The problem
The lines below that include the word "adsorbate" are to be reported.

Data shown
1. (2×2)-O_hcp/Ru(0001) at θ_O = 0.25, C atom (bonded to H, 2 C and Hf; one of 5 alike) of intact adsorbed HfCp(NMe2)3, coverage 0.99 per nm²: r2SCAN ΔSCF on r2SCAN+rVV10 geometries (remark: its lab check passed, but had no case like this) core-level C 1s binding energy (from the Fermi level, calibrated to one measured line) 284.59 eV
2. α-cristobalite SiO2(101) with 2.4 OSiMe3 and 2.4 OH per nm², C atom (in C2H4O; bonded to 3 H and C) of reacted MeCHO (turned into C3H7O (with CH3 from the slab, on Si)), coverage 0.61 per nm²: PBEsol ΔSCF on r2SCAN+rVV10 geometries (remark: its lab check passed, but had no case like this; one of several forms of this termination; other products may be lower) core-level C 1s binding energy (from the vacuum level of the adsorbate-free surface, calibrated to one measured line) 289.91 eV
3. hydroxylated monoclinic HfO2(-111), with 2.3 terminal OH and 2.3 bridging OH per nm², C atom (in C12H15HfO; bonded to 3 H and C; one of 2 alike) of the adsorbed product of the step O-Hf(MeCp)2(OMe)* + H2O → O-Hf(MeCp)2(OH)* + MeOH (earlier: Hf(MeCp)2Me(OMe) binds at O-H and loses Me as CH4), coverage 0.76 per nm²: HSE06 ΔSCF on r2SCAN+rVV10 geometries (remark: its lab check passed, but had no case like this; the product may have lower forms) core-level C 1s binding energy (from the vacuum level of the adsorbate-free surface, calibrated to one measured line) 290.37 eV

Written response
2. α-cristobalite SiO2(101) with 2.4 OSiMe3 and 2.4 OH per nm², C atom (in C2H4O; bonded to 3 H and C) of reacted MeCHO (turned into C3H7O (with CH3 from the slab, on Si)), coverage 0.61 per nm²: PBEsol ΔSCF on r2SCAN+rVV10 geometries (remark: its lab check passed, but had no case like this; one of several forms of this termination; other products may be lower) core-level C 1s binding energy (from the vacuum level of the adsorbate-free surface, calibrated to one measured line) 289.91 eV
3. hydroxylated monoclinic HfO2(-111), with 2.3 terminal OH and 2.3 bridging OH per nm², C atom (in C12H15HfO; bonded to 3 H and C; one of 2 alike) of the adsorbed product of the step O-Hf(MeCp)2(OMe)* + H2O → O-Hf(MeCp)2(OH)* + MeOH (earlier: Hf(MeCp)2Me(OMe) binds at O-H and loses Me as CH4), coverage 0.76 per nm²: HSE06 ΔSCF on r2SCAN+rVV10 geometries (remark: its lab check passed, but had no case like this; the product may have lower forms) core-level C 1s binding energy (from the vacuum level of the adsorbate-free surface, calibrated to one measured line) 290.37 eV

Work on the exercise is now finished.